__TASK DIRECTIONS__
Transcribe the records in full.

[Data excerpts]
DFT results

Q: What does r²SCAN + T-matrix and Boltzmann transport give for In-site Co in indium gallium zinc oxide (ZnInGaO4) [#160] (ordered model, neutral, 1e20 defects/cm³, averaged over directions) (remark: this method missed its lab check; the real, disordered material conducts heat much less well; probably a little high, from the phonon mesh)?
A: The reduction of the lattice thermal conductivity at 300 K is 7.0 % and the added thermal resistivity at 300 K is 3.0 m K/kW.

Q: What does r²SCAN + T-matrix and Boltzmann transport give for a P interstitial defect in 2H-aluminum nitride (charge -1, no free-carrier scattering, 1e20 defects/cm³, averaged over directions) (remark: this method missed its lab check on dopants that give free carriers; the defect's scattering is probably a little low)?
A: The reduction of the lattice thermal conductivity at 300 K is 75 % and the added thermal resistivity at 300 K is 8.5 m K/kW.

Q: What does HSE06 (partly with r²SCAN force constants) + T-matrix and Boltzmann transport give for a C interstitial defect in diamond cubic silicon [#227] (neutral, 1e20 defects/cm³) (remark: the same calculation in r2SCAN missed its lab check; rough, as its electronic state depends on the k-points; rough, as an atom is too loosely held to be harmonic)?
A: The reduction of the lattice thermal conductivity at 300 K is 61 % and the added thermal resistivity at 300 K is 8.8 m K/kW.

Task: estimate the r²SCAN + T-matrix and Boltzmann transport result for Ga-site Er in wurtzite gallium(III) nitride [#186] (neutral, 1e20 defects/cm³, averaged over directions) (remark: this method missed its lab check).
Answer: reduction of the lattice thermal conductivity at 300 K 59 % and added thermal resistivity at 300 K 6.0 m K/kW

Task: estimate the PBEsol (partly with r²SCAN force constants) + T-matrix and Boltzmann transport result for Mg-site Cu in magnesia (MgO) [#225] (charge -1, no free-carrier scattering, 1e20 defects/cm³) (remark: the same calculation in r2SCAN missed its lab check on dopants that give free carriers; the defect's scattering is probably a little low).
Answer: reduction of the lattice thermal conductivity at 300 K 20 % and added thermal resistivity at 300 K 4.6 m K/kW

Q: What does HSE06 (partly with r²SCAN force constants) + T-matrix and Boltzmann transport give for Al-site Mg in zinc-blende aluminum arsenide (charge -1, no free-carrier scattering, 1e20 defects/cm³) (remark: the same calculation in r2SCAN missed its lab check on dopants that give free carriers; the defect's scattering is probably a little low)?
A: The reduction of the lattice thermal conductivity at 300 K is 45 % and the added thermal resistivity at 300 K is 8.3 m K/kW.

Task: estimate the r²SCAN + T-matrix and Boltzmann transport result for Ga-site Mn in zinc-blende gallium(III) arsenide (charge -1, 5 unpaired electrons, no free-carrier scattering, 1e20 defects/cm³) (remark: this method missed its lab check on dopants that give free carriers; the defect's scattering is probably a little low; leaves out scattering by the defect's spin or reorientation).
Answer: reduction of the lattice thermal conductivity at 300 K 26 % and added thermal resistivity at 300 K 8.1 m K/kW

Q: What does HSE06 (partly with r²SCAN force constants) + T-matrix and Boltzmann transport give for In-site Er in cubic indium(III) arsenide [#216] (neutral, 1e20 defects/cm³) (remark: the same calculation in r2SCAN missed its lab check)?
A: The reduction of the lattice thermal conductivity at 300 K is 46 % and the added thermal resistivity at 300 K is 31 m K/kW.

Q: What does PBEsol (partly with r²SCAN force constants) + T-matrix and Boltzmann transport give for interstitial Ni in BN [F-43m] (neutral, 1e20 defects/cm³) (remark: the same calculation in r2SCAN missed its lab check; rough, as a distortion around the defect is nearly unstable)?
A: The reduction of the lattice thermal conductivity at 300 K is 77 % and the added thermal resistivity at 300 K is 3.8 m K/kW.

Task: estimate the PBEsol (partly with r²SCAN force constants) + T-matrix and Boltzmann transport result for C-site Rh in 3C-silicon carbide (charge +1, no free-carrier scattering, 1e20 defects/cm³) (remark: the same calculation in r2SCAN missed its lab check on dopants that give free carriers; the defect's scattering is probably a little low; may not be converged in the phonon mesh; from a small supercell, whose images affect the defect strongly).
Answer: reduction of the lattice thermal conductivity at 300 K 60 % and added thermal resistivity at 300 K 3.2 m K/kW

Q: What does r²SCAN + T-matrix and Boltzmann transport give for Al-site Nb in sapphire (aluminum oxide) (charge +2, no free-carrier scattering, 1e20 defects/cm³, averaged over directions) (remark: this method missed its lab check on dopants that give free carriers; the defect's scattering is probably a little low; may not be converged in the phonon mesh)?
A: The reduction of the lattice thermal conductivity at 300 K is 29 % and the added thermal resistivity at 300 K is 10 m K/kW.

Q: What does HSE06 (partly with r²SCAN force constants) + T-matrix and Boltzmann transport give for Zn-site La in wurtzite zinc(II) oxide [#186] (charge +1, no free-carrier scattering, 1e20 defects/cm³, averaged over directions) (remark: the same calculation in r2SCAN missed its lab check on dopants that give free carriers; the defect's scattering is probably a little low)?
A: The reduction of the lattice thermal conductivity at 300 K is 47 % and the added thermal resistivity at 300 K is 16 m K/kW.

__TASK SOLUTION__
DFT results

Q: What does r²SCAN + T-matrix and Boltzmann transport give for In-site Co in indium gallium zinc oxide (ZnInGaO4) [#160] (ordered model, neutral, 1e20 defects/cm³, averaged over directions) (remark: this method missed its lab check; the real, disordered material conducts heat much less well; probably a little high, from the phonon mesh)?
A: The reduction of the lattice thermal conductivity at 300 K is 7.0 % and the added thermal resistivity at 300 K is 3.0 m K/kW.

Q: What does r²SCAN + T-matrix and Boltzmann transport give for a P interstitial defect in 2H-aluminum nitride (charge -1, no free-carrier scattering, 1e20 defects/cm³, averaged over directions) (remark: this method missed its lab check on dopants that give free carriers; the defect's scattering is probably a little low)?
A: The reduction of the lattice thermal conductivity at 300 K is 75 % and the added thermal resistivity at 300 K is 8.5 m K/kW.

Q: What does HSE06 (partly with r²SCAN force constants) + T-matrix and Boltzmann transport give for a C interstitial defect in diamond cubic silicon [#227] (neutral, 1e20 defects/cm³) (remark: the same calculation in r2SCAN missed its lab check; rough, as its electronic state depends on the k-points; rough, as an atom is too loosely held to be harmonic)?
A: The reduction of the lattice thermal conductivity at 300 K is 61 % and the added thermal resistivity at 300 K is 8.8 m K/kW.

Task: estimate the r²SCAN + T-matrix and Boltzmann transport result for Ga-site Er in wurtzite gallium(III) nitride [#186] (neutral, 1e20 defects/cm³, averaged over directions) (remark: this method missed its lab check).
Answer: reduction of the lattice thermal conductivity at 300 K 59 % and added thermal resistivity at 300 K 6.0 m K/kW

Task: estimate the PBEsol (partly with r²SCAN force constants) + T-matrix and Boltzmann transport result for Mg-site Cu in magnesia (MgO) [#225] (charge -1, no free-carrier scattering, 1e20 defects/cm³) (remark: the same calculation in r2SCAN missed its lab check on dopants that give free carriers; the defect's scattering is probably a little low).
Answer: reduction of the lattice thermal conductivity at 300 K 20 % and added thermal resistivity at 300 K 4.6 m K/kW

Q: What does HSE06 (partly with r²SCAN force constants) + T-matrix and Boltzmann transport give for Al-site Mg in zinc-blende aluminum arsenide (charge -1, no free-carrier scattering, 1e20 defects/cm³) (remark: the same calculation in r2SCAN missed its lab check on dopants that give free carriers; the defect's scattering is probably a little low)?
A: The reduction of the lattice thermal conductivity at 300 K is 45 % and the added thermal resistivity at 300 K is 8.3 m K/kW.

Task: estimate the r²SCAN + T-matrix and Boltzmann transport result for Ga-site Mn in zinc-blende gallium(III) arsenide (charge -1, 5 unpaired electrons, no free-carrier scattering, 1e20 defects/cm³) (remark: this method missed its lab check on dopants that give free carriers; the defect's scattering is probably a little low; leaves out scattering by the defect's spin or reorientation).
Answer: reduction of the lattice thermal conductivity at 300 K 26 % and added thermal resistivity at 300 K 8.1 m K/kW

Q: What does HSE06 (partly with r²SCAN force constants) + T-matrix and Boltzmann transport give for In-site Er in cubic indium(III) arsenide [#216] (neutral, 1e20 defects/cm³) (remark: the same calculation in r2SCAN missed its lab check)?
A: The reduction of the lattice thermal conductivity at 300 K is 46 % and the added thermal resistivity at 300 K is 31 m K/kW.

Q: What does PBEsol (partly with r²SCAN force constants) + T-matrix and Boltzmann transport give for interstitial Ni in BN [F-43m] (neutral, 1e20 defects/cm³) (remark: the same calculation in r2SCAN missed its lab check; rough, as a distortion around the defect is nearly unstable)?
A: The reduction of the lattice thermal conductivity at 300 K is 77 % and the added thermal resistivity at 300 K is 3.8 m K/kW.

Task: estimate the PBEsol (partly with r²SCAN force constants) + T-matrix and Boltzmann transport result for C-site Rh in 3C-silicon carbide (charge +1, no free-carrier scattering, 1e20 defects/cm³) (remark: the same calculation in r2SCAN missed its lab check on dopants that give free carriers; the defect's scattering is probably a little low; may not be converged in the phonon mesh; from a small supercell, whose images affect the defect strongly).
Answer: reduction of the lattice thermal conductivity at 300 K 60 % and added thermal resistivity at 300 K 3.2 m K/kW

Q: What does r²SCAN + T-matrix and Boltzmann transport give for Al-site Nb in sapphire (aluminum oxide) (charge +2, no free-carrier scattering, 1e20 defects/cm³, averaged over directions) (remark: this method missed its lab check on dopants that give free carriers; the defect's scattering is probably a little low; may not be converged in the phonon mesh)?
A: The reduction of the lattice thermal conductivity at 300 K is 29 % and the added thermal resistivity at 300 K is 10 m K/kW.

Q: What does HSE06 (partly with r²SCAN force constants) + T-matrix and Boltzmann transport give for Zn-site La in wurtzite zinc(II) oxide [#186] (charge +1, no free-carrier scattering, 1e20 defects/cm³, averaged over directions) (remark: the same calculation in r2SCAN missed its lab check on dopants that give free carriers; the defect's scattering is probably a little low)?
A: The reduction of the lattice thermal conductivity at 300 K is 47 % and the added thermal resistivity at 300 K is 16 m K/kW.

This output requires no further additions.